■ **WHAT YOU NEED TO DO**: Please show every line from the entries that carries the word "etchant".

(Stored data)
*** Begin section ***
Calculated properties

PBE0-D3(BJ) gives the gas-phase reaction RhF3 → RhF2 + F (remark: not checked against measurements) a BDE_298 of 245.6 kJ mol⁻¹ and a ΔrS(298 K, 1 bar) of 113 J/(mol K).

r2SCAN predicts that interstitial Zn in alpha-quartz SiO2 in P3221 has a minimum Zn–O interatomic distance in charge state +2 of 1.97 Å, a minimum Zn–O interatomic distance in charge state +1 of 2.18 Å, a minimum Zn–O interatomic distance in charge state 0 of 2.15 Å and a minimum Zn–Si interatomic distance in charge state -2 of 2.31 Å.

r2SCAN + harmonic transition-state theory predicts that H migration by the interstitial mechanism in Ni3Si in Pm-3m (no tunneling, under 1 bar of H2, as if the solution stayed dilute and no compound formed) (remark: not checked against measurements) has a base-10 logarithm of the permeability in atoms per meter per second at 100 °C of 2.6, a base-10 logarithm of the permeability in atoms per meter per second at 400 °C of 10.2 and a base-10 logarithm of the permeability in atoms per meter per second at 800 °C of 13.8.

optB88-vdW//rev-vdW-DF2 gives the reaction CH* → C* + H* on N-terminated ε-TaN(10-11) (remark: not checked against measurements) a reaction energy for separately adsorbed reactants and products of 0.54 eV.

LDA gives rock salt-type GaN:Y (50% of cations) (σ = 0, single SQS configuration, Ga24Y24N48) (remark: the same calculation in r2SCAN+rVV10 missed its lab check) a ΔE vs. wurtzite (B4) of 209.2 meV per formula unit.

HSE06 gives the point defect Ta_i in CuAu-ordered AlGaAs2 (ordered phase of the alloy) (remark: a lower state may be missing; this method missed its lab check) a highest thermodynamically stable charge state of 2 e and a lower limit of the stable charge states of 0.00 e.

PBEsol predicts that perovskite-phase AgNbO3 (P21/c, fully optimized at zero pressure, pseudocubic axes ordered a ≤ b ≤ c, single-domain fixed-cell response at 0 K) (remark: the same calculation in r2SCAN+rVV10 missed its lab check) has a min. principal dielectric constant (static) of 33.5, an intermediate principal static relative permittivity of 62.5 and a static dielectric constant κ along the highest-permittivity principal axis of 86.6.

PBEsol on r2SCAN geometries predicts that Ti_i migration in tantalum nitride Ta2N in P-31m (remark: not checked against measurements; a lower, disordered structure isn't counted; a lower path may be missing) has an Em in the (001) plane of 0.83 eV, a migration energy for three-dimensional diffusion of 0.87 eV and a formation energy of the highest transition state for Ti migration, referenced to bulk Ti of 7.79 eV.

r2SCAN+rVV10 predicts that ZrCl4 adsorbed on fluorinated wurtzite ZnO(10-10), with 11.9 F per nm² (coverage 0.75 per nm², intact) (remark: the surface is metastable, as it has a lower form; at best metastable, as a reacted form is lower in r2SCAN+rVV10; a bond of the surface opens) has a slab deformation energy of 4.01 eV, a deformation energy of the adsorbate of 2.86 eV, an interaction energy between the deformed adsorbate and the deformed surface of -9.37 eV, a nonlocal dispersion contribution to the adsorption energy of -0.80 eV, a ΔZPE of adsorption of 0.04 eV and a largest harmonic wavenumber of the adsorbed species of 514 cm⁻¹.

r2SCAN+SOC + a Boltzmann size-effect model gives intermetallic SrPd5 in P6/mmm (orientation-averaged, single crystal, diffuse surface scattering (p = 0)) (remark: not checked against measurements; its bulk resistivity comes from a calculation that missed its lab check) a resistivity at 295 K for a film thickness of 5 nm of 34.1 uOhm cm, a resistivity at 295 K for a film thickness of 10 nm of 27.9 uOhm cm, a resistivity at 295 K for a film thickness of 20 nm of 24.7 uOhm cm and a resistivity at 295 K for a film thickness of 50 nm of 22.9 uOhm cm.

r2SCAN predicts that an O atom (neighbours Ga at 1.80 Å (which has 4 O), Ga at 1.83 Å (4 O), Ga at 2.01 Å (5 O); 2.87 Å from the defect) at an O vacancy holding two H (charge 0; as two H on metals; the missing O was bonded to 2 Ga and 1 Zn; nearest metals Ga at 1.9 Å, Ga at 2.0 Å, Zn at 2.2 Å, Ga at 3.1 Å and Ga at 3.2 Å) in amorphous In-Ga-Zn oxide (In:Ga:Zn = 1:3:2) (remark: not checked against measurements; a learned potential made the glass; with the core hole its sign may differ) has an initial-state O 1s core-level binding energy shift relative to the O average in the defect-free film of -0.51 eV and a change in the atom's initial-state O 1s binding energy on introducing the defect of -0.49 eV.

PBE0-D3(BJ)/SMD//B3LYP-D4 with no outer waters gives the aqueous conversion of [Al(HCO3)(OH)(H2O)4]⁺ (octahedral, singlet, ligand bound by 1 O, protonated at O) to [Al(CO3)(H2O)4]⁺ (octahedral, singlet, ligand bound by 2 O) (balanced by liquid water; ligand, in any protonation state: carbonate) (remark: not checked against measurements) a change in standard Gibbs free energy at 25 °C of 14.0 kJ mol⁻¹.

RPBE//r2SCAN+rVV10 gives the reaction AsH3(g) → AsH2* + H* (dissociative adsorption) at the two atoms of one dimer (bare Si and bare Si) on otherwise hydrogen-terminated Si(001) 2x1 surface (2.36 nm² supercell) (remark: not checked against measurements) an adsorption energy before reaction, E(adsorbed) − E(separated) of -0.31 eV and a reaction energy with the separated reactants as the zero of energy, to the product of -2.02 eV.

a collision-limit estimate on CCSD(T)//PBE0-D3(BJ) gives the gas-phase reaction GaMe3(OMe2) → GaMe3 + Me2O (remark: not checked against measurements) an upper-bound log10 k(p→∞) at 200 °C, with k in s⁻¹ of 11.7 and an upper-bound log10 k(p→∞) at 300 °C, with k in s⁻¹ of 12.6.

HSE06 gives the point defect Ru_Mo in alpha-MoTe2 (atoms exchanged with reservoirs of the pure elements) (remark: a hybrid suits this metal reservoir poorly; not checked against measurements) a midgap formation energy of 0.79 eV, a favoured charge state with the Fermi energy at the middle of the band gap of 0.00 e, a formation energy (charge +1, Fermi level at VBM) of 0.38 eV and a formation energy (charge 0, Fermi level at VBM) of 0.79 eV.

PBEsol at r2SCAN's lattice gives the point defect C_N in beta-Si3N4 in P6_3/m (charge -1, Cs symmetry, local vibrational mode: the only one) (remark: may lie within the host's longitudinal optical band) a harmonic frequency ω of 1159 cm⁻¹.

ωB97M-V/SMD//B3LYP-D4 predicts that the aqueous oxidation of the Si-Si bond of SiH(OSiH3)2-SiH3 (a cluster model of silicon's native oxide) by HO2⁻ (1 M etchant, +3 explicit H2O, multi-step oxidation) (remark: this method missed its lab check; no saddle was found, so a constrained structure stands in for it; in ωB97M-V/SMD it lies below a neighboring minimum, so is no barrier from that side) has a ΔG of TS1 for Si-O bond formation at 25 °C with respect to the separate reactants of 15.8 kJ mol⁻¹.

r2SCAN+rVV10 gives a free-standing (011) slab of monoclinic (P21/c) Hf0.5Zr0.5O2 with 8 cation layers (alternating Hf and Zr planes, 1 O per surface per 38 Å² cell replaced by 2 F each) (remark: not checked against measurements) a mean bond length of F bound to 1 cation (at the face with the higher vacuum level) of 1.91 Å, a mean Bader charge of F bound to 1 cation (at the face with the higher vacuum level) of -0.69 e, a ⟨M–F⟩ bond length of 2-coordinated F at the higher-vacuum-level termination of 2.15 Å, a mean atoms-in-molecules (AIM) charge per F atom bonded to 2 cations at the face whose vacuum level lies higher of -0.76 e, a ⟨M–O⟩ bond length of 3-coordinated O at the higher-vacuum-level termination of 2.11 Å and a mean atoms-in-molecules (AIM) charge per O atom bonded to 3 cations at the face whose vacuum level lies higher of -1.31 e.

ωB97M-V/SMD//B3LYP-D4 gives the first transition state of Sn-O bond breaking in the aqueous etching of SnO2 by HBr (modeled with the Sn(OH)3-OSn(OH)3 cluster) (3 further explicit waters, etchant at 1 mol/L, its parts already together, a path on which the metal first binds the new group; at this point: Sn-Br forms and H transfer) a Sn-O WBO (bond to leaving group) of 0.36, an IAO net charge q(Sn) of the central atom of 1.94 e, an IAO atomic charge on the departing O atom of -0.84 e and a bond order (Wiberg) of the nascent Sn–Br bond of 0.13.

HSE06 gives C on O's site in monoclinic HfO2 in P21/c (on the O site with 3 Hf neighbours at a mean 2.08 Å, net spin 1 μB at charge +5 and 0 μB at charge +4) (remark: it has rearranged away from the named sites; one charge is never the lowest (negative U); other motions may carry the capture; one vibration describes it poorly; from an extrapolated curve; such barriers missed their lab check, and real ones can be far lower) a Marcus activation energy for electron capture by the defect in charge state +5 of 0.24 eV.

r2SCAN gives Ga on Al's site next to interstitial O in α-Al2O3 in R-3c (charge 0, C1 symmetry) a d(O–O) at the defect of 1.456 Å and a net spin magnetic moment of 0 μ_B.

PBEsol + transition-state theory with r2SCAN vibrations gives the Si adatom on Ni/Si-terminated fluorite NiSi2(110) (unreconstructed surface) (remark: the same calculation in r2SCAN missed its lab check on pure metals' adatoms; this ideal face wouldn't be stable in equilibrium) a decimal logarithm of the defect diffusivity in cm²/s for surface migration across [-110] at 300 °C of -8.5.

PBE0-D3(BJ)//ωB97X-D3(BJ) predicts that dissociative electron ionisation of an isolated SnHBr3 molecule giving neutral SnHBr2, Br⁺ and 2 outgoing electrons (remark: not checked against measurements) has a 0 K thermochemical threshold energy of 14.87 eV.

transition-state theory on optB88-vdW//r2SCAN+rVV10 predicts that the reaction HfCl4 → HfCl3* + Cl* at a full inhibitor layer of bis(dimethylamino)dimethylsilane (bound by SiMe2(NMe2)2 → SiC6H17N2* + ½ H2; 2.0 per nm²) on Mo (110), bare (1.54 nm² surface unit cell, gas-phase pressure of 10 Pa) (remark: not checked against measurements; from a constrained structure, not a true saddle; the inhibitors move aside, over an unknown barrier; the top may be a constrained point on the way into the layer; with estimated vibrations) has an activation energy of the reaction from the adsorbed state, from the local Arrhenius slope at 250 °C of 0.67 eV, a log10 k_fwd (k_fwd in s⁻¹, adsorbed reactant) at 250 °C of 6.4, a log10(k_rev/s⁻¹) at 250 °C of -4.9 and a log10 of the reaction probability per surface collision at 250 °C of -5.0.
*** End section ***
■ **SOLUTION FOR THIS EXERCISE**:
ωB97M-V/SMD//B3LYP-D4 predicts that the aqueous oxidation of the Si-Si bond of SiH(OSiH3)2-SiH3 (a cluster model of silicon's native oxide) by HO2⁻ (1 M etchant, +3 explicit H2O, multi-step oxidation) (remark: this method missed its lab check; no saddle was found, so a constrained structure stands in for it; in ωB97M-V/SMD it lies below a neighboring minimum, so is no barrier from that side) has a ΔG of TS1 for Si-O bond formation at 25 °C with respect to the separate reactants of 15.8 kJ mol⁻¹.
ωB97M-V/SMD//B3LYP-D4 gives the first transition state of Sn-O bond breaking in the aqueous etching of SnO2 by HBr (modeled with the Sn(OH)3-OSn(OH)3 cluster) (3 further explicit waters, etchant at 1 mol/L, its parts already together, a path on which the metal first binds the new group; at this point: Sn-Br forms and H transfer) a Sn-O WBO (bond to leaving group) of 0.36, an IAO net charge q(Sn) of the central atom of 1.94 e, an IAO atomic charge on the departing O atom of -0.84 e and a bond order (Wiberg) of the nascent Sn–Br bond of 0.13.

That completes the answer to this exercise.